• [Action item]
Wherever the word "gives" appears in a line of the data, that line should be copied.

• [Records for this exercise]
Calculated properties

Task: estimate the r2SCAN+rVV10//rev-vdW-DF2 result for the reaction Mo(PhEt)* → Mo* + PhEt* on Mo(110) (PhEt: ethylbenzene) (remark: the same calculation in rev-vdW-DF2 missed its lab check).
Answer: activation barrier relative to the adsorbed reactant 0.51 eV

Q: What does RPBE//rev-vdW-DF2 give for H atom transfer from adsorbed CF$_2$CCHC(CF$_2$)OH to the Al-terminated θ-CuAl$_2$(001) surface, leaving CF$_2$CCHC(CF$_2$)O*?
A: The activation barrier relative to the adsorbed reactant is 0.90 eV and the apparent activation energy relative to the gas-phase reactant is -1.02 eV.

Task: estimate the r2SCAN+rVV10//rev-vdW-DF2 result for the reaction Al(hfac)* → Al* + hfac* on Ru(0001) (hfac: hexafluoroacetylacetonate) (remark: the same calculation in rev-vdW-DF2 missed its lab check).
Answer: activation barrier relative to the adsorbed reactant 1.59 eV

Task: estimate the rev-vdW-DF2 result for the ligand-loss step on N/Ti-terminated TiN(100) (Ti(HN(CH$_3$)$_2$)(NH$_2$)* → Ti(NH$_2$)* + HN(CH$_3$)$_2$*) (remark: this method missed its lab check).
Answer: activation barrier relative to the adsorbed reactant 0.98 eV

Task: estimate the RPBE//rev-vdW-DF2 result for CH$_3$F* → CH$_3$* + F* on the Si-terminated (10-11) surface of hexagonal MoSi$_2$.
Answer: activation barrier relative to the adsorbed reactant 0.89 eV and apparent activation energy relative to the gas-phase reactant 0.97 eV

Q: What does optB88-vdW//rev-vdW-DF2 give for WO$_2$I$_2$(a) → WO$_2$I(a) + I(a) on the W(110) facet (remark: the same calculation in rev-vdW-DF2 missed its lab check)?
A: The activation barrier relative to the adsorbed reactant is 0.19 eV and the apparent activation energy relative to the gas-phase reactant is -5.09 eV.

Q: What does rev-vdW-DF2 give for the reaction Mo((CH3)3CN)(NH)* → Mo((CH3)3CN)* + NH* on Mo/N-terminated β-Mo2N(001) (remark: this method missed its lab check; the program warned about an electronic state)?
A: The activation barrier relative to the adsorbed reactant is 1.53 eV.

Task: estimate the r2SCAN+rVV10//rev-vdW-DF2 result for the bond scission of adsorbed CH$_3$NH$_2$ that gives CH$_3$* and NH$_2$* on the Si-terminated (111) surface of CoSi$_2$ (remark: the same calculation in rev-vdW-DF2 missed its lab check).
Answer: activation barrier relative to the adsorbed reactant 1.84 eV and apparent activation energy relative to the gas-phase reactant 0.46 eV

Q: What does r2SCAN+rVV10//rev-vdW-DF2 give for SiClI(ads) → SiCl(ads) + I(ads) on Si-terminated TaSi$_2$(10-12) (remark: the same calculation in rev-vdW-DF2 missed its lab check)?
A: The activation barrier relative to the adsorbed reactant is 0.04 eV.

Q: What does r2SCAN+rVV10//rev-vdW-DF2 give for bond scission in adsorbed CCHCHC to give 2 CHC* on the Al/Ir-terminated surface of IrAl(110) (remark: the same calculation in rev-vdW-DF2 missed its lab check)?
A: The activation barrier relative to the adsorbed reactant is 1.82 eV.

Q: What does optB88-vdW//rev-vdW-DF2 give for the reaction SiClI3* → SiI3* + Cl* on Si-terminated C49-TiSi2(021) (axes a < c < b) (remark: the same calculation in rev-vdW-DF2 missed its lab check; the path may rise further; only an estimate, as no saddle converged; further bonds break past the saddle)?
A: The activation barrier relative to the adsorbed reactant is 0.21 eV and the apparent activation energy relative to the gas-phase reactant is -0.53 eV.

Task: estimate the RPBE//rev-vdW-DF2 result for the dissociation of adsorbed SiCl$_4$ into adsorbed SiCl$_3$ and Cl on Ni/Si-terminated NiSi(010) (b < a < c setting) (remark: the reactant is unbound in this method, so this means little).
Answer: activation barrier relative to the adsorbed reactant 0.82 eV

Task: estimate the r2SCAN+rVV10//rev-vdW-DF2 result for the reaction Pt(acac)* → Pt(CH3C(O)CHC(CH2)O)* + H* on Si-terminated PtSi(011) (axes b < a < c) (acac: acetylacetonate) (remark: the same calculation in rev-vdW-DF2 missed its lab check; the barrier may be too low, as DFT didn't follow the whole path).
Answer: activation barrier relative to the adsorbed reactant 1.05 eV

Task: estimate the rev-vdW-DF2 result for the bond scission of adsorbed Al(CH$_3$)Cl that gives AlCl* and CH$_3$* on the Al-terminated (100) surface of RuAl (remark: this method missed its lab check).
Answer: activation barrier relative to the adsorbed reactant 0.65 eV

Q: What does r2SCAN+rVV10//rev-vdW-DF2 give for AlFI(ads) → AlI(ads) + F(ads) on Al-terminated Al$_3$Ta(110) (remark: the same calculation in rev-vdW-DF2 missed its lab check)?
A: The activation barrier relative to the adsorbed reactant is 0.75 eV.

Q: What does rev-vdW-DF2 give for SiH$_2$(a) → SiH(a) + H(a) on the Cu(111) facet (remark: this method missed its lab check)?
A: The activation barrier relative to the adsorbed reactant is 0.25 eV.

• [Task answer]
Task: estimate the r2SCAN+rVV10//rev-vdW-DF2 result for the bond scission of adsorbed CH$_3$NH$_2$ that gives CH$_3$* and NH$_2$* on the Si-terminated (111) surface of CoSi$_2$ (remark: the same calculation in rev-vdW-DF2 missed its lab check).
Task: estimate the rev-vdW-DF2 result for the bond scission of adsorbed Al(CH$_3$)Cl that gives AlCl* and CH$_3$* on the Al-terminated (100) surface of RuAl (remark: this method missed its lab check).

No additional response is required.